ABOUT THIS EXERCISE
The answer should be an exact repeat of the stretch of material below from the line containing "P-3m1 CaMg2Bi2(0001) on" through the line containing "P-4m2 AlGaAs2(112) [zincblende".

--

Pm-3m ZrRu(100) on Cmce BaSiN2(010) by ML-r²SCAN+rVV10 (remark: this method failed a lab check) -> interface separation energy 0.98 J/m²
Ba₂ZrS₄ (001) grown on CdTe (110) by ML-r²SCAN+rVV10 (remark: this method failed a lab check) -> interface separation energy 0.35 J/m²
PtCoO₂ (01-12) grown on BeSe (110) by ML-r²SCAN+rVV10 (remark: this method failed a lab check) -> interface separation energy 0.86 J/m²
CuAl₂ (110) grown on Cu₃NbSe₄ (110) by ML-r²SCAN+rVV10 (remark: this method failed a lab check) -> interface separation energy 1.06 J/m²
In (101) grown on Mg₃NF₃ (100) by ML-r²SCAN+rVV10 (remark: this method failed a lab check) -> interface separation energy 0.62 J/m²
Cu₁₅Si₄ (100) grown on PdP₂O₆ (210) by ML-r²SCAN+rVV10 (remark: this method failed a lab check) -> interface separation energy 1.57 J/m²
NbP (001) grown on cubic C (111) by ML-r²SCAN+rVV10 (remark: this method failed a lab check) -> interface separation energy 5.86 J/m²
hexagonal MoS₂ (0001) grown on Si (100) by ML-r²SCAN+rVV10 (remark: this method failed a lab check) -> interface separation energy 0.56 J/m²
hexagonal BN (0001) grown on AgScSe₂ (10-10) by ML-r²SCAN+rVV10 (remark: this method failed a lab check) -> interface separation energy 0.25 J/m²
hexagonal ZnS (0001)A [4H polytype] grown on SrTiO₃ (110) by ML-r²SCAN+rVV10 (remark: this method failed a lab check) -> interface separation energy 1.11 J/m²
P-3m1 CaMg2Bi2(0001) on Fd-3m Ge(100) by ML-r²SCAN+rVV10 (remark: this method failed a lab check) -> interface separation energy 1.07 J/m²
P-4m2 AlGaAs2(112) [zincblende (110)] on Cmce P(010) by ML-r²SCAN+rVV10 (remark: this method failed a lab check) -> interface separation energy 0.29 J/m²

--

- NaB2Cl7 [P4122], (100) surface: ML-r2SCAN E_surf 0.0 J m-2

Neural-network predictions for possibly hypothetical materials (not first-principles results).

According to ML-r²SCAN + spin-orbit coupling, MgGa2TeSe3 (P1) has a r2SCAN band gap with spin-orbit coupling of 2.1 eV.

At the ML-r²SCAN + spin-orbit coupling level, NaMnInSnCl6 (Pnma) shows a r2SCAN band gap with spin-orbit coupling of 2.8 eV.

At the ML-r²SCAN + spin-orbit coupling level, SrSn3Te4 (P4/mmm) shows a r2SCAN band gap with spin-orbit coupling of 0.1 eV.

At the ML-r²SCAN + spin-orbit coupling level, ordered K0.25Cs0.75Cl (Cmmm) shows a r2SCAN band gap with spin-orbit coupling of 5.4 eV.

--

EXERCISE RESPONSE
P-3m1 CaMg2Bi2(0001) on Fd-3m Ge(100) by ML-r²SCAN+rVV10 (remark: this method failed a lab check) -> interface separation energy 1.07 J/m²
P-4m2 AlGaAs2(112) [zincblende (110)] on Cmce P(010) by ML-r²SCAN+rVV10 (remark: this method failed a lab check) -> interface separation energy 0.29 J/m²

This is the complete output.